EXERCISE DETAILS: Write out, word for word, every line from the one containing "ML-r²SCAN predicts that tetragonal C1" through the last line of the records below, both ends included.

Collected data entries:
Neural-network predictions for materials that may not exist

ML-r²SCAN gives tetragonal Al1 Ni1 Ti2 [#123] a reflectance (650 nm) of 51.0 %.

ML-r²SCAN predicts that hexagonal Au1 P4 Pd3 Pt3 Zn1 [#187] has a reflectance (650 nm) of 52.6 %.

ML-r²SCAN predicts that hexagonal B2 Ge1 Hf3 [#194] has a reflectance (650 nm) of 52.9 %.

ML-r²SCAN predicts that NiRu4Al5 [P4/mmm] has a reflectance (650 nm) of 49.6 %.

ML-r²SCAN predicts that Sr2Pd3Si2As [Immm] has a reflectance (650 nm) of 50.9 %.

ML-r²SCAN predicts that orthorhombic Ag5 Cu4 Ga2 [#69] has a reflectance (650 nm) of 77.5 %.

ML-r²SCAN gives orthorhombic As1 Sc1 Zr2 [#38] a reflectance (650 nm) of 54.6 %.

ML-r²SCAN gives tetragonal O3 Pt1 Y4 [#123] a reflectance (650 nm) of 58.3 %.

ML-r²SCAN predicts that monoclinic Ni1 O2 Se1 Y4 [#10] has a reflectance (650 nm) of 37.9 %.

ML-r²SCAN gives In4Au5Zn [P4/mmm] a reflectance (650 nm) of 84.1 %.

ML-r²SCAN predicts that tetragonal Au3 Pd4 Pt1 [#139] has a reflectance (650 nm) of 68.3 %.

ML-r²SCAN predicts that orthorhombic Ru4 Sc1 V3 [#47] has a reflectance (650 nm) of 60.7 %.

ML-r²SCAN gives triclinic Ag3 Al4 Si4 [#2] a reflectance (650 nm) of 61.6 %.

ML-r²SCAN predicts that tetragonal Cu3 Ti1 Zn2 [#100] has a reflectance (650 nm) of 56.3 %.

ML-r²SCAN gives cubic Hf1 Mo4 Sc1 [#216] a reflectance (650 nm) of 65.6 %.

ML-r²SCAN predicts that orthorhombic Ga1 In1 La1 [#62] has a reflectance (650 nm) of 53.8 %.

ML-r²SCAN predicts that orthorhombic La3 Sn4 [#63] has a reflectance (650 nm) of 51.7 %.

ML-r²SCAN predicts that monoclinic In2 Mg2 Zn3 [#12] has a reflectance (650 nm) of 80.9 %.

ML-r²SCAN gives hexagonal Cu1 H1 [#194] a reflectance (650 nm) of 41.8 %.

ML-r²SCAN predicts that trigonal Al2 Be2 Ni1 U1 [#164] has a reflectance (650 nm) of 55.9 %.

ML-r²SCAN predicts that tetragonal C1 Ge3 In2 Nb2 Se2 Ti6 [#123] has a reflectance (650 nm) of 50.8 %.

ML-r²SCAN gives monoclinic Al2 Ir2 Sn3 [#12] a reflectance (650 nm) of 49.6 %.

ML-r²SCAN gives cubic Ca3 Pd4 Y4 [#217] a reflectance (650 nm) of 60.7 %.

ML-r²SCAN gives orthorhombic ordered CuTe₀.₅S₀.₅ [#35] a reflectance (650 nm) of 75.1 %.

TASK OUTPUT:
ML-r²SCAN predicts that tetragonal C1 Ge3 In2 Nb2 Se2 Ti6 [#123] has a reflectance (650 nm) of 50.8 %.

ML-r²SCAN gives monoclinic Al2 Ir2 Sn3 [#12] a reflectance (650 nm) of 49.6 %.

ML-r²SCAN gives cubic Ca3 Pd4 Y4 [#217] a reflectance (650 nm) of 60.7 %.

ML-r²SCAN gives orthorhombic ordered CuTe₀.₅S₀.₅ [#35] a reflectance (650 nm) of 75.1 %.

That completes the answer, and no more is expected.